**Work item:** Look through the listing below and write out exactly the lines from the line with "Sr -1.276 1.447 11.185" to the line with "O -3.831 5.327 13.943", both included, and no others.
══════════
Relaxed structures: Cmcm CaAg(010) on Pnma SrCO3(001)

5 cells of CaAg(010) on 3 of SrCO3(001), with [10-1] along [100]; the film is strained by +1.5% and −4.5% in the plane and +1.5% along its normal. The learned potential PET-MAD placed the film on the substrate, for up to three pairs of terminations. DFT then relaxed up to 6 Å on each side of the interface, with the rest of the substrate held and the rest of the film rigid, and the same atoms of each slab alone.

The interface (30 Ag, 30 C, 30 Ca, 90 O and 30 Sr atoms), relaxed in r2SCAN+rVV10:
210
Lattice="0 5.9142 0 -15.3223 0 0 0 0 50.4" pbc="T T F"
O -11.494 0.753 6.989
O -6.387 0.753 6.989
O -1.279 0.753 6.989
Sr -14.045 1.605 7.229
Sr -8.938 1.605 7.229
Sr -3.83 1.605 7.229
O -12.615 3.472 7.838
O -10.369 3.467 7.841
O -7.508 3.472 7.838
O -5.261 3.467 7.841
O -2.401 3.472 7.838
O -0.154 3.467 7.841
C -11.492 0.563 8.246
C -6.385 0.563 8.246
C -1.278 0.563 8.246
C -11.493 3.491 8.458
C -6.385 3.491 8.458
C -1.278 3.491 8.458
O -12.601 0.512 8.915
O -10.382 0.505 8.912
O -7.493 0.512 8.915
O -5.275 0.505 8.912
O -2.386 0.512 8.915
O -0.167 0.505 8.912
O -11.493 3.569 9.754
O -6.386 3.569 9.754
O -1.278 3.569 9.754
Sr -14.046 4.474 9.796
Sr -8.938 4.474 9.796
Sr -3.831 4.474 9.796
Sr -11.491 1.447 11.185
Sr -6.383 1.447 11.185
Sr -1.276 1.447 11.185
O -14.046 2.358 11.223
O -8.938 2.358 11.223
O -3.831 2.358 11.223
O -15.164 5.388 12.004
O -12.927 5.388 12.004
O -10.056 5.388 12.004
O -7.82 5.388 12.004
O -4.949 5.388 12.004
O -2.712 5.388 12.004
C -14.045 2.432 12.506
C -8.938 2.432 12.506
C -3.831 2.432 12.506
C -14.045 5.389 12.654
C -8.938 5.389 12.654
C -3.831 5.389 12.654
O -15.164 2.431 13.156
O -12.927 2.431 13.156
O -10.056 2.431 13.156
O -7.82 2.431 13.156
O -4.949 2.431 13.156
O -2.712 2.431 13.156
O -14.045 5.327 13.943
O -8.938 5.327 13.943
O -3.831 5.327 13.943
Sr -11.492 4.395 13.978
Sr -6.384 4.395 13.978
Sr -1.277 4.395 13.978
O -11.492 0.587 15.42
O -6.384 0.587 15.42
O -1.277 0.587 15.42
Sr -14.045 1.519 15.385
Sr -8.938 1.519 15.385
Sr -3.831 1.519 15.385
O -12.61 3.483 16.207
O -10.373 3.483 16.207
O -7.503 3.483 16.207
O -5.266 3.483 16.207
O -2.395 3.483 16.207
O -0.158 3.483 16.207
C -11.492 0.525 16.709
C -6.384 0.525 16.709
C -1.277 0.525 16.709
C -11.492 3.482 16.858
C -6.384 3.482 16.858
C -1.277 3.482 16.858
O -12.61 0.526 17.359
O -10.373 0.526 17.359
O -7.503 0.526 17.359
O -5.266 0.526 17.359
O -2.395 0.526 17.359
O -0.158 0.526 17.359
O -11.492 3.544 18.146
O -6.384 3.544 18.146
O -1.277 3.544 18.146
Sr -14.045 4.476 18.181
Sr -8.938 4.476 18.181
Sr -3.831 4.476 18.181
Sr -11.492 1.438 19.588
Sr -6.384 1.438 19.588
Sr -1.277 1.438 19.588
O -14.045 2.37 19.623
O -8.938 2.37 19.623
O -3.831 2.37 19.623
O -15.164 5.388 20.411
O -12.927 5.388 20.411
O -10.056 5.388 20.411
O -7.82 5.388 20.411
O -4.949 5.388 20.411
O -2.712 5.388 20.411
C -14.045 2.432 20.913
C -8.938 2.432 20.913
C -3.831 2.432 20.913
C -14.045 5.389 21.061
C -8.938 5.389 21.061
C -3.831 5.389 21.061
O -15.164 2.431 21.562
O -12.927 2.431 21.562
O -10.056 2.431 21.562
O -7.82 2.431 21.562
O -4.949 2.431 21.562
O -2.712 2.431 21.562
O -14.045 5.308 22.339
O -3.828 5.331 22.342
O -8.947 5.354 22.348
Sr -6.363 4.421 22.364
Sr -1.274 4.415 22.355
Sr -11.506 4.38 22.515
Sr -14.105 1.46 23.782
Sr -3.778 1.484 23.798
Sr -8.824 1.56 23.803
O -1.236 0.541 23.908
O -6.357 0.601 23.871
O -5.211 3.469 24.519
O -2.361 3.47 24.517
O -0.134 3.47 24.499
O -7.437 3.563 24.543
O -12.36 5.776 24.513
O -10.336 3.365 24.576
O -12.464 2.892 25.029
C -1.214 0.517 25.208
C -6.316 0.579 25.162
C -6.319 3.445 25.185
C -1.243 3.406 25.159
O -10.396 0.407 25.413
C -11.275 3.157 25.448
C -11.647 0.165 25.559
O -5.198 0.495 25.774
O -0.084 0.54 25.826
O -7.413 0.701 25.836
O -2.321 0.527 25.853
O -1.235 3.355 26.435
Sr -14.049 4.337 26.435
Sr -3.775 4.452 26.396
Sr -8.804 4.678 26.431
O -6.309 3.383 26.458
O -12.22 0.17 26.705
O -11.012 3.301 26.69
Ca -6.502 1.598 28.132
Ca -1.187 1.747 28.183
Ca -12.718 0.324 28.968
Ca -10.428 3.081 28.958
Ag -9.538 0.171 29.483
Ag -13.541 3.218 29.517
Ag -7.248 4.378 29.515
Ag -0.485 4.952 29.536
Ag -3.864 1.782 29.686
Ca -3.848 4.726 29.747
Ag -14.87 1.305 31.123
Ag -8.189 2.116 31.057
Ag -5.861 0.253 31.268
Ag -1.876 3.201 31.3
Ag -11.53 4.669 31.276
Ca -11.52 1.71 32.12
Ca -2.33 0.438 32.205
Ca -5.398 3.01 32.184
Ca -14.441 4.237 32.183
Ca -8.603 5.101 32.152
Ca -14.588 1.125 34.548
Ca -8.459 2.308 34.548
Ca -2.33 3.491 34.548
Ca -11.524 4.674 34.548
Ca -5.395 5.857 34.548
Ag -2.331 0.534 35.35
Ag -11.524 1.717 35.35
Ag -5.395 2.9 35.35
Ag -14.588 4.083 35.35
Ag -8.46 5.266 35.35
Ag -6.926 1.124 37.016
Ag -0.797 2.307 37.016
Ag -9.99 3.49 37.016
Ag -3.861 4.673 37.016
Ag -13.055 5.856 37.016
Ca -9.991 0.532 37.818
Ca -3.862 1.715 37.818
Ca -13.055 2.898 37.818
Ca -6.926 4.081 37.818
Ca -0.797 5.264 37.818
Ca -6.93 1.126 40.23
Ca -0.801 2.309 40.23
Ca -9.994 3.492 40.23
Ca -3.865 4.675 40.23
Ca -13.059 5.858 40.23
Ag -9.99 0.535 41.026
Ag -3.861 1.718 41.026
Ag -13.054 2.901 41.026
Ag -6.925 4.084 41.026
Ag -0.796 5.267 41.026
Ag -14.586 1.128 42.656
Ag -8.457 2.311 42.656
Ag -2.328 3.494 42.656
Ag -11.522 4.677 42.656
Ag -5.393 5.859 42.656
Ca -2.328 0.534 43.469
Ca -11.521 1.717 43.469
Ca -5.392 2.9 43.469
Ca -14.585 4.082 43.469
Ca -8.456 5.265 43.469

The strained slab of Cmcm CaAg(010) alone (30 Ag and 30 Ca atoms), relaxed in r2SCAN+rVV10:
60
Lattice="0 5.9142 0 -15.3223 0 0 0 0 28" pbc="T T F"
Ca -6.906 1.114 6.714
Ca -0.777 2.297 6.714
Ca -9.971 3.479 6.714
Ca -3.842 4.662 6.714
Ca -13.035 5.845 6.714
Ag -9.972 0.524 7.527
Ag -3.843 1.707 7.527
Ag -13.037 2.89 7.527
Ag -6.908 4.073 7.527
Ag -0.779 5.256 7.527
Ag -14.568 1.117 9.157
Ag -8.44 2.299 9.157
Ag -2.311 3.482 9.157
Ag -11.504 4.665 9.157
Ag -5.375 5.848 9.157
Ca -2.312 0.524 9.953
Ca -11.505 1.707 9.953
Ca -5.376 2.89 9.953
Ca -14.569 4.073 9.953
Ca -8.44 5.256 9.953
Ca -14.565 1.114 12.365
Ca -8.436 2.297 12.365
Ca -2.307 3.48 12.365
Ca -11.501 4.663 12.365
Ca -5.372 5.846 12.365
Ag -2.308 0.523 13.168
Ag -11.501 1.706 13.168
Ag -5.372 2.889 13.168
Ag -14.566 4.072 13.168
Ag -8.437 5.255 13.168
Ag -6.903 1.113 14.833
Ag -0.774 2.296 14.833
Ag -9.968 3.479 14.833
Ag -3.839 4.662 14.833
Ag -13.032 5.845 14.833
Ca -9.968 0.521 15.635
Ca -3.839 1.704 15.635
Ca -13.032 2.887 15.635
Ca -6.903 4.07 15.635
Ca -0.774 5.253 15.635
Ca -6.907 1.115 18.047
Ca -0.778 2.298 18.047
Ca -9.972 3.481 18.047
Ca -3.843 4.664 18.047
Ca -13.036 5.847 18.047
Ag -9.967 0.524 18.843
Ag -3.838 1.707 18.843
Ag -13.031 2.89 18.843
Ag -6.903 4.073 18.843
Ag -0.774 5.256 18.843
Ag -14.563 1.117 20.473
Ag -8.434 2.3 20.473
Ag -2.305 3.483 20.473
Ag -11.499 4.666 20.473
Ag -5.37 5.848 20.473
Ca -2.305 0.523 21.286
Ca -11.498 1.706 21.286
Ca -5.369 2.889 21.286
Ca -14.562 4.071 21.286
Ca -8.434 5.254 21.286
══════════
**Finished task:**
Sr -1.276 1.447 11.185
O -14.046 2.358 11.223
O -8.938 2.358 11.223
O -3.831 2.358 11.223
O -15.164 5.388 12.004
O -12.927 5.388 12.004
O -10.056 5.388 12.004
O -7.82 5.388 12.004
O -4.949 5.388 12.004
O -2.712 5.388 12.004
C -14.045 2.432 12.506
C -8.938 2.432 12.506
C -3.831 2.432 12.506
C -14.045 5.389 12.654
C -8.938 5.389 12.654
C -3.831 5.389 12.654
O -15.164 2.431 13.156
O -12.927 2.431 13.156
O -10.056 2.431 13.156
O -7.82 2.431 13.156
O -4.949 2.431 13.156
O -2.712 2.431 13.156
O -14.045 5.327 13.943
O -8.938 5.327 13.943
O -3.831 5.327 13.943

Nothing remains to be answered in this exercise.